### Work instruction
In the listing below, print exactly the lines between the line holding "Cu 0.02 6.056 12.094" and the line holding "Al 5.115 4.008 10.869", inclusive, and no more.

### Study material
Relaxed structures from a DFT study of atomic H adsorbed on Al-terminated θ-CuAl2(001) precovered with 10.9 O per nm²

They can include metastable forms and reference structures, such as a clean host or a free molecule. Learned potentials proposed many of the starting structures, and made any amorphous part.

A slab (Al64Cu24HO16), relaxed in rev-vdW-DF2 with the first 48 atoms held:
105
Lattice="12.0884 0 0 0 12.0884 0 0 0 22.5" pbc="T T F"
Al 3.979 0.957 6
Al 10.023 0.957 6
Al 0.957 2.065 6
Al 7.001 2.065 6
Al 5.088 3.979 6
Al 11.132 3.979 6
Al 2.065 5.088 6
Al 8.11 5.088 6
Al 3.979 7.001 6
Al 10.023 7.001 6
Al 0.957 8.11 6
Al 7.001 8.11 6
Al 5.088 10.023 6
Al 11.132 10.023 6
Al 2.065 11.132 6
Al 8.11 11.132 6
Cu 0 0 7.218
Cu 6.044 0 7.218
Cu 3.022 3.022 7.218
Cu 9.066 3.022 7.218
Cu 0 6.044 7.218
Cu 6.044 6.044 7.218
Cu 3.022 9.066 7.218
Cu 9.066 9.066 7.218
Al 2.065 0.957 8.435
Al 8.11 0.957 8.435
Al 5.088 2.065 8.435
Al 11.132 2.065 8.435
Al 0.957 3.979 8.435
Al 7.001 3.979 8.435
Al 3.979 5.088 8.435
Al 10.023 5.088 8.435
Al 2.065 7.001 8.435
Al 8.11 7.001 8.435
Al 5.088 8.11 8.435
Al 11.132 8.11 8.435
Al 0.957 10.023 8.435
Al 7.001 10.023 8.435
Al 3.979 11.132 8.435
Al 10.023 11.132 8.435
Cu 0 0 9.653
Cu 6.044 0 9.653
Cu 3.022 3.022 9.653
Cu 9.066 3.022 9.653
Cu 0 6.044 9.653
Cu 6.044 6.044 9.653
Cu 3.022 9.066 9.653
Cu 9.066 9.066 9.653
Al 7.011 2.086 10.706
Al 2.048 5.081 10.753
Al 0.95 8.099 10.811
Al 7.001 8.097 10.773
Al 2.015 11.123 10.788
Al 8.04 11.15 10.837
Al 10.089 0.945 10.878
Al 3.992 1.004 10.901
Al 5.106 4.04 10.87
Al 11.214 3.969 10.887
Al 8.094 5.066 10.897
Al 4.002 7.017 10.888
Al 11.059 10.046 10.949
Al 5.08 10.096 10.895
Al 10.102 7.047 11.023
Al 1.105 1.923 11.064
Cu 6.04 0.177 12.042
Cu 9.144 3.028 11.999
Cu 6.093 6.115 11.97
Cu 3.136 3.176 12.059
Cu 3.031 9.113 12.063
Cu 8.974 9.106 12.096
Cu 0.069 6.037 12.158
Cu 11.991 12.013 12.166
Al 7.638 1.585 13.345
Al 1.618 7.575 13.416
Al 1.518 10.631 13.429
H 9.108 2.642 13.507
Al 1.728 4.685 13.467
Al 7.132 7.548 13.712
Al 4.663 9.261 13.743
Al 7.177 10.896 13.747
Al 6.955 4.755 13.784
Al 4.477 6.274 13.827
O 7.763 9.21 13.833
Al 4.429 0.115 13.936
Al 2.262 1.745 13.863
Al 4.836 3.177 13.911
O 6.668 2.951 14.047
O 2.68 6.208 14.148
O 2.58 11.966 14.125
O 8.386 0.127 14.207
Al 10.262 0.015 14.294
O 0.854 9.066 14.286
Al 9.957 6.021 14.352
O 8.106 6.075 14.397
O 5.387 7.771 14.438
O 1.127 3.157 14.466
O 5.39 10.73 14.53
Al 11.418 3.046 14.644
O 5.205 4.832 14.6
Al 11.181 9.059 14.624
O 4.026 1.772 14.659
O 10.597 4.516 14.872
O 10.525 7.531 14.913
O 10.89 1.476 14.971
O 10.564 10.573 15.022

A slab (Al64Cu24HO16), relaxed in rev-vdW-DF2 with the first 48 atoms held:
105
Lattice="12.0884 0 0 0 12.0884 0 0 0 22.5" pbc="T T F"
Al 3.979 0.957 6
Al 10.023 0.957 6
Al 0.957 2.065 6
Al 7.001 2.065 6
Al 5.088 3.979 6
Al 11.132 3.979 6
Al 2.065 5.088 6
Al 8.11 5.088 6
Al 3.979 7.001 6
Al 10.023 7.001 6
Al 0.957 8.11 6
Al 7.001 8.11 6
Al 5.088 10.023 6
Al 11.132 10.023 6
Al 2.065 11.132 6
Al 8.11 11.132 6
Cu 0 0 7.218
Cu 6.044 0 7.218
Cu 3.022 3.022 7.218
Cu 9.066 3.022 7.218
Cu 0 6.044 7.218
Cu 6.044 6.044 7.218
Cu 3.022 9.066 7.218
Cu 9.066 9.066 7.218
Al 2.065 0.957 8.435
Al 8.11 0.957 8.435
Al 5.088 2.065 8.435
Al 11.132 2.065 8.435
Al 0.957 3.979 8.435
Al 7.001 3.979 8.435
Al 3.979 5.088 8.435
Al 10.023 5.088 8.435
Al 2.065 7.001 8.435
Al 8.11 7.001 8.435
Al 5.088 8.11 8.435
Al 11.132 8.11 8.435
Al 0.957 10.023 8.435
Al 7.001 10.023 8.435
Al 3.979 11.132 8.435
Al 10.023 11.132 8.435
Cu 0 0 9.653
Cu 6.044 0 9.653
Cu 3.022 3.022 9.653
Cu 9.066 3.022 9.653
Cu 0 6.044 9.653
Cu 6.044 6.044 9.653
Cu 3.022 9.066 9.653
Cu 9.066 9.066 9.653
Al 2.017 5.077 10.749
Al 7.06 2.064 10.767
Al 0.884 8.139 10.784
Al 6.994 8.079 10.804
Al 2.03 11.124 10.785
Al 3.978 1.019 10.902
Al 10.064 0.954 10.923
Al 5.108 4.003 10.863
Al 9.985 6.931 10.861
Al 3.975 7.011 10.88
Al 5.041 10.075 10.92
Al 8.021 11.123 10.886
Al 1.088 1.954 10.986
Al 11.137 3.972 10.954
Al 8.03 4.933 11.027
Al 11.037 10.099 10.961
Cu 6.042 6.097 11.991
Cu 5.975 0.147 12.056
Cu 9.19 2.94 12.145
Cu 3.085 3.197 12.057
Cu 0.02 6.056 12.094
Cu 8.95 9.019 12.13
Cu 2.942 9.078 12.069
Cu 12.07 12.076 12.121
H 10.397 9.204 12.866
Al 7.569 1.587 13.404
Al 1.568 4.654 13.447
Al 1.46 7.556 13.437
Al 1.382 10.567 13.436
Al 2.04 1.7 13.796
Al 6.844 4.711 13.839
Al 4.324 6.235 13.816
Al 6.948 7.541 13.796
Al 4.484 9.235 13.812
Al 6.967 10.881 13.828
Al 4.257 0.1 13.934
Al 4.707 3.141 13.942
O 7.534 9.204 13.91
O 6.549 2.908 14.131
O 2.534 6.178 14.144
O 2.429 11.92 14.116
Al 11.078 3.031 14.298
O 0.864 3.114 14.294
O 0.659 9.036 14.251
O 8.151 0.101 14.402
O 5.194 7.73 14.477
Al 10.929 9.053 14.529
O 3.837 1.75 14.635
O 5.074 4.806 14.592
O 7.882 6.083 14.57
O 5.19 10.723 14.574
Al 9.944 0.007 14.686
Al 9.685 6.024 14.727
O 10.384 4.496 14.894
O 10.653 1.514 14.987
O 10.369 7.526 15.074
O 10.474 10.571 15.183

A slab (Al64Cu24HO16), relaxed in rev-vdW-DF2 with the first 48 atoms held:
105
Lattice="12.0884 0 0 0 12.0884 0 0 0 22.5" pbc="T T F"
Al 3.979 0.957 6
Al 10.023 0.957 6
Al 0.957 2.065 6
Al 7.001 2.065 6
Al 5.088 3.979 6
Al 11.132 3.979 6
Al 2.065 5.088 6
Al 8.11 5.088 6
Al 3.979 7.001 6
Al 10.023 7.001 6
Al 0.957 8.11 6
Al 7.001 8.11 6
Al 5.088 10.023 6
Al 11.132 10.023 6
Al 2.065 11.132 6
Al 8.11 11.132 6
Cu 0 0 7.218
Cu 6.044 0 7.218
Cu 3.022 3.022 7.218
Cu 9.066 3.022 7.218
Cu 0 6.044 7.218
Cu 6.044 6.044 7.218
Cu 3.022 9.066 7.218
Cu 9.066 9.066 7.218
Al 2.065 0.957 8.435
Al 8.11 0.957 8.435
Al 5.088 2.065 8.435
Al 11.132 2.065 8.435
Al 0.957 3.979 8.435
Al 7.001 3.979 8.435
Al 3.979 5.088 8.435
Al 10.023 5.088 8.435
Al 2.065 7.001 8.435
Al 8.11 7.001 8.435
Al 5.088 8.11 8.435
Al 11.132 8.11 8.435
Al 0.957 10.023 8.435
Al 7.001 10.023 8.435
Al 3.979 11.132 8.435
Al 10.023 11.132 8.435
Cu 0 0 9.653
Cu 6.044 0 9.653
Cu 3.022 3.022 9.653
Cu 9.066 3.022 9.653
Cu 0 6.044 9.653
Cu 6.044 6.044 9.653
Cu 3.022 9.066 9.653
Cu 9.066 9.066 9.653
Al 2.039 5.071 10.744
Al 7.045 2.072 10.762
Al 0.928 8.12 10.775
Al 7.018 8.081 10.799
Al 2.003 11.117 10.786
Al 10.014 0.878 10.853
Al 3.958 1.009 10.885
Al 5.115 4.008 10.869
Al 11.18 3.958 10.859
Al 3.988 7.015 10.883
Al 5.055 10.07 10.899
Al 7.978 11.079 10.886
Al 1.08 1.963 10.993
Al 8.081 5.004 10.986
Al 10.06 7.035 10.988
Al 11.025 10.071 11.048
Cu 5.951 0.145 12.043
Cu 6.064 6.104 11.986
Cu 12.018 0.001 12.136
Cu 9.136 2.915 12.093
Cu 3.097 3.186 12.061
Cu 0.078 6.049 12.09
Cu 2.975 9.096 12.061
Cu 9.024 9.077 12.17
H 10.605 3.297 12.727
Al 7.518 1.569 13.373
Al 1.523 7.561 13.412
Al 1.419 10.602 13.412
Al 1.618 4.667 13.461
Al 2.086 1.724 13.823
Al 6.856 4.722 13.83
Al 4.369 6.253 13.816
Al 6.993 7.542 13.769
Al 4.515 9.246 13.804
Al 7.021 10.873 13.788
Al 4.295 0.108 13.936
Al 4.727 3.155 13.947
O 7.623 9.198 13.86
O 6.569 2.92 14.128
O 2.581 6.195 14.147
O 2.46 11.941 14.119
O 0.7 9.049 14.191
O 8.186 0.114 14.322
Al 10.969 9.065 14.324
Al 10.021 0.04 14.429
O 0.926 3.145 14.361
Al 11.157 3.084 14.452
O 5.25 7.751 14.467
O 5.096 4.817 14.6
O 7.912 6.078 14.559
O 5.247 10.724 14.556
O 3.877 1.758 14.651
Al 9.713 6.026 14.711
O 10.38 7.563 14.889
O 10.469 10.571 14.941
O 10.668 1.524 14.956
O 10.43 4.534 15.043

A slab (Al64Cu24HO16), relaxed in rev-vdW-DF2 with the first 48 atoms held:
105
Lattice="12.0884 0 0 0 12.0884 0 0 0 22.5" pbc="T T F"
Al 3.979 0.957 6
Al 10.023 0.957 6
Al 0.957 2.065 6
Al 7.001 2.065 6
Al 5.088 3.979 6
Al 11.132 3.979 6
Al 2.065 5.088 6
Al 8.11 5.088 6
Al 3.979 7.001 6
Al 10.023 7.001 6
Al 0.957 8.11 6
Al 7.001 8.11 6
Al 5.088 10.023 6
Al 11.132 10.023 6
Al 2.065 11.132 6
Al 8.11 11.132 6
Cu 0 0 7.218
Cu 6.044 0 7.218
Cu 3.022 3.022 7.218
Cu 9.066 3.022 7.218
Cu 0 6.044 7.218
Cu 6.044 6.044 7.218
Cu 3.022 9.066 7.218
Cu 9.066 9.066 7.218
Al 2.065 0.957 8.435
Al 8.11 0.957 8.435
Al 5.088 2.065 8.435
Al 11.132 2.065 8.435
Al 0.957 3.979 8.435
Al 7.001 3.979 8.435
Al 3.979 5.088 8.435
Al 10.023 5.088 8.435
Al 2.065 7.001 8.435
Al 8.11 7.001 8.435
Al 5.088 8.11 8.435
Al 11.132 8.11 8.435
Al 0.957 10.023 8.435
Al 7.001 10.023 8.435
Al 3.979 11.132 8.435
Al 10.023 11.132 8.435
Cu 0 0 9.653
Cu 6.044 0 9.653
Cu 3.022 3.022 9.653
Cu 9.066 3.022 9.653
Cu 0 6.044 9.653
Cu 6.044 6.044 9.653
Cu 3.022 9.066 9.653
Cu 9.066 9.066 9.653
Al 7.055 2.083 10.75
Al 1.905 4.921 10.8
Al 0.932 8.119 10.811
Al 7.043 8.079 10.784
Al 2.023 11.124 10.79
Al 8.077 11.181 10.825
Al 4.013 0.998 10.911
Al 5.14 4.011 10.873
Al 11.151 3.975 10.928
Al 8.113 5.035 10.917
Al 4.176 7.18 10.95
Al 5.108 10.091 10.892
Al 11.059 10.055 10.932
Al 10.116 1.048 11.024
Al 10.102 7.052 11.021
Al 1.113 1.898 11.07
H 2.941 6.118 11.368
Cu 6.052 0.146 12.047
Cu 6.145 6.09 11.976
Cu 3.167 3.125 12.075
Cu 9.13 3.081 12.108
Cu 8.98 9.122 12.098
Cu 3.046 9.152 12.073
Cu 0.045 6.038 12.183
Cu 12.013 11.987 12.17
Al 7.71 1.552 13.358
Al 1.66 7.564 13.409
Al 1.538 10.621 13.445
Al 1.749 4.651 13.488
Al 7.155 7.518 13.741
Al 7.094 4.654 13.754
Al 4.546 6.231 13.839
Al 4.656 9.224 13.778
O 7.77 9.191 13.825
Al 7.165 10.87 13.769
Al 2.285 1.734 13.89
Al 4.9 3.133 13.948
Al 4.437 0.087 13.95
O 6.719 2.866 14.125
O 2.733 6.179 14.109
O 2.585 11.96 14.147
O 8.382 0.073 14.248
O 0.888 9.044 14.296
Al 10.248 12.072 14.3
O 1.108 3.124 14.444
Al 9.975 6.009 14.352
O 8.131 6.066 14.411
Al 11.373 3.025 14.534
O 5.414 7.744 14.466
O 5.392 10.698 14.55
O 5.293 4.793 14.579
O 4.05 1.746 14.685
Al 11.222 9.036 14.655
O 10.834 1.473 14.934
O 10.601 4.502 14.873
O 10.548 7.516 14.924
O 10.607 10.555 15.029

### Answer space
Cu 0.02 6.056 12.094
Cu 8.95 9.019 12.13
Cu 2.942 9.078 12.069
Cu 12.07 12.076 12.121
H 10.397 9.204 12.866
Al 7.569 1.587 13.404
Al 1.568 4.654 13.447
Al 1.46 7.556 13.437
Al 1.382 10.567 13.436
Al 2.04 1.7 13.796
Al 6.844 4.711 13.839
Al 4.324 6.235 13.816
Al 6.948 7.541 13.796
Al 4.484 9.235 13.812
Al 6.967 10.881 13.828
Al 4.257 0.1 13.934
Al 4.707 3.141 13.942
O 7.534 9.204 13.91
O 6.549 2.908 14.131
O 2.534 6.178 14.144
O 2.429 11.92 14.116
Al 11.078 3.031 14.298
O 0.864 3.114 14.294
O 0.659 9.036 14.251
O 8.151 0.101 14.402
O 5.194 7.73 14.477
Al 10.929 9.053 14.529
O 3.837 1.75 14.635
O 5.074 4.806 14.592
O 7.882 6.083 14.57
O 5.19 10.723 14.574
Al 9.944 0.007 14.686
Al 9.685 6.024 14.727
O 10.384 4.496 14.894
O 10.653 1.514 14.987
O 10.369 7.526 15.074
O 10.474 10.571 15.183

A slab (Al64Cu24HO16), relaxed in rev-vdW-DF2 with the first 48 atoms held:
105
Lattice="12.0884 0 0 0 12.0884 0 0 0 22.5" pbc="T T F"
Al 3.979 0.957 6
Al 10.023 0.957 6
Al 0.957 2.065 6
Al 7.001 2.065 6
Al 5.088 3.979 6
Al 11.132 3.979 6
Al 2.065 5.088 6
Al 8.11 5.088 6
Al 3.979 7.001 6
Al 10.023 7.001 6
Al 0.957 8.11 6
Al 7.001 8.11 6
Al 5.088 10.023 6
Al 11.132 10.023 6
Al 2.065 11.132 6
Al 8.11 11.132 6
Cu 0 0 7.218
Cu 6.044 0 7.218
Cu 3.022 3.022 7.218
Cu 9.066 3.022 7.218
Cu 0 6.044 7.218
Cu 6.044 6.044 7.218
Cu 3.022 9.066 7.218
Cu 9.066 9.066 7.218
Al 2.065 0.957 8.435
Al 8.11 0.957 8.435
Al 5.088 2.065 8.435
Al 11.132 2.065 8.435
Al 0.957 3.979 8.435
Al 7.001 3.979 8.435
Al 3.979 5.088 8.435
Al 10.023 5.088 8.435
Al 2.065 7.001 8.435
Al 8.11 7.001 8.435
Al 5.088 8.11 8.435
Al 11.132 8.11 8.435
Al 0.957 10.023 8.435
Al 7.001 10.023 8.435
Al 3.979 11.132 8.435
Al 10.023 11.132 8.435
Cu 0 0 9.653
Cu 6.044 0 9.653
Cu 3.022 3.022 9.653
Cu 9.066 3.022 9.653
Cu 0 6.044 9.653
Cu 6.044 6.044 9.653
Cu 3.022 9.066 9.653
Cu 9.066 9.066 9.653
Al 2.039 5.071 10.744
Al 7.045 2.072 10.762
Al 0.928 8.12 10.775
Al 7.018 8.081 10.799
Al 2.003 11.117 10.786
Al 10.014 0.878 10.853
Al 3.958 1.009 10.885
Al 5.115 4.008 10.869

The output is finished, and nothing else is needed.